**Action item**
Sort through the entries below and pull out lines containing the word "energy".

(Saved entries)
DFT results

Task: estimate the r2SCAN result for Hf6RuGa2 (P-62m, #189).
Answer: R(450 nm) 50 %, R(550 nm) 47 %, R(633 nm) 48 % and R(650 nm) 50 %

Task: estimate the r2SCAN+rVV10 result for BiBr3 (C2/m, #12).
Answer: pressure derivative of the band gap -115 meV/GPa, calculated band-gap deformation potential dE_g/d ln V 1.36 eV, calculated dE_g^dir/d ln V 1.36 eV and modulus of hydrostatic compression 11.8 GPa

Task: estimate the r2SCAN result for YAgO2 (Pnma, #62).
Answer: average electron effective mass 0.91 m_0

Task: estimate the r2SCAN+rVV10 shifted to the HSE06 gap result for C40H24N6O8Zn2 (P-1).
Answer: n(0) 1.89, electronic part of the relative permittivity (ε_el) 3.57, refractive index n (λ = 589 nm) 1.97, static electronic birefringence 0.456, birefringence Δn at 589 nm 0.537 and Abbe number 14

Task: estimate the r2SCAN result for Sc12Co5Sb (Immm, #71).
Answer: first-neighbor distance r(Co–Co) 2.14 Å, minimum Sc–Co interatomic distance 2.48 Å and minimum Sc–Sb interatomic distance 3.12 Å

Q: What does r2SCAN give for CaNb3S6 (P6322)?
A: The interband ε_2 at 0.5 eV is 0.18, the interband ε_2 at 0.75 eV is 0.00, the interband ε_2 at 1 eV is 0.00, the interband ε_2 at 1.25 eV is 0.00, the interband ε_2 at 1.5 eV is 0.15 and the interband ε_2 at 2 eV is 1.6.

Task: estimate the r2SCAN+rVV10 result for Rb5TlCl6 (C2/m, #12).
Answer: energy separation between the two highest valence bands 0.80 eV

Task: estimate the r2SCAN result for ZrMnNiAl5 (I4mm, #107).
Answer: magnetic moment 0.40 μ_B/atom

Q: What does r2SCAN give for Li9Al4 (C2/m, #12)?
A: The CIELAB lightness is 74, the CIELAB a* is 2, the color parameter b* is -6 and the C* is 6.

Task: estimate the r2SCAN result for Pd9InBi2 (P4/mmm, #123).
Answer: interband ε_2 at 0.5 eV 33, interband ε_2 at 0.75 eV 37, interband ε_2 at 1 eV 49, interband ε_2 at 1.25 eV 44, interband ε_2 at 1.5 eV 45 and interband ε_2 at 2 eV 34

Task: estimate the r2SCAN+rVV10 result for CsCeTe2 (P63/mmc, #194).
Answer: unsigned on-site spin magnetic moment (Ce, w/ SOC) 1.04 μB

Task: estimate the r2SCAN result for Ba2PbNpO6 (C2/m, #12).
Answer: m_e*[010] 2.1 m_0, m_e* (16° from [100]) 3.4 m_0 and m_e* at 16° from the ab-plane normal 5.6 m_0

Q: What does r2SCAN+rVV10 give for alpha-RhBi4?
A: The density of electronic states at ε_F is 0.27 per eV per atom.

Task: estimate the r2SCAN result for K4CrO5 (I4).
Answer: E_form -1.77 eV atom⁻¹

Task: estimate the r2SCAN+U+rVV10 result for K2TlCrCl8 (P2/m).
Answer: unsigned on-site spin magnetic moment (Cr, w/ SOC) 2.71 μB and net spin magnetisation including spin-orbit coupling 3.00 μB per formula unit

Q: What does r2SCAN give for CaLa4Ga5 (P4/mmm, #123)?
A: The bulk elastic modulus is 52 GPa.

Task: estimate the r2SCAN+rVV10 result for RaHfAs2 (R-3m, #166).
Answer: E_form -1.17 eV atom⁻¹

Task: estimate the r2SCAN result for YMg4Ag2 (P42/mnm, #136).
Answer: density of electronic states at ε_F 0.54 per eV per atom

Q: What does r2SCAN+U give for TlSr4Fe2O9 (Fmm2, #42)?
A: The PDOS(E_F) of thallium 6s orbitals per eV per atom of Tl is 0.016, the PDOS(E_F) of thallium 6p orbitals per eV per atom of Tl is 0.012, the PDOS(E_F) of strontium 4d orbitals per eV per atom of Sr is 0.005, the PDOS(E_F) of iron 3d orbitals per eV per atom of Fe is 0.18 and the PDOS(E_F) of oxygen 2p orbitals per eV per atom of O is 0.14.

Task: estimate the r2SCAN+rVV10 result for C24H24CoN6O4 (P-1, #2).
Answer: Co magnetic moment 2.60 μB

Task: estimate the r2SCAN with spin–orbit coupling result for Ca3MgO4 (Pmmm, #47).
Answer: spin splitting of the valence band 0.00 meV, α (VB spin splitting) 0.00 eV Å, CB spin splitting 0.00 meV and spin-splitting coefficient α_CB 0.00 eV Å

Q: What does r2SCAN give for Pt3CuZn (C2/c, #15)?
A: The total DOS at the Fermi energy calculated with SOC is 0.47 per eV per atom and the cohesive energy with SOC is 4.45 eV atom⁻¹.

Task: estimate the r2SCAN+rVV10 shifted to the HSE06 gap result for Cd3Zn2TeSe4 (Imm2).
Answer: calculated absorption onset relative to the band gap 0.45 eV, optical absorption edge at 10 μm⁻¹ (direct transitions only) 3.03 eV, direct absorption coefficient at 589 nm 3.8 per μm and ideal solar cell efficiency η (thickness L = 0.5 μm, direct absorption) 24.5 %

Q: What does HSE06 give for Ba7Cl2F12 (P-6)?
A: The calculated minimum direct band gap is 7.60 eV and the bandgap calculated with spin–orbit coupling (SOC) is 7.56 eV.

Calculated properties

DFT-r2SCAN run on orthorhombic Te2SeO7 in Pmn2_1, #31 finished: modulus of rigidity (G) = 18 GPa, Young's modulus = 45 GPa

**Answer section**
Answer: energy separation between the two highest valence bands 0.80 eV
A: The total DOS at the Fermi energy calculated with SOC is 0.47 per eV per atom and the cohesive energy with SOC is 4.45 eV atom⁻¹.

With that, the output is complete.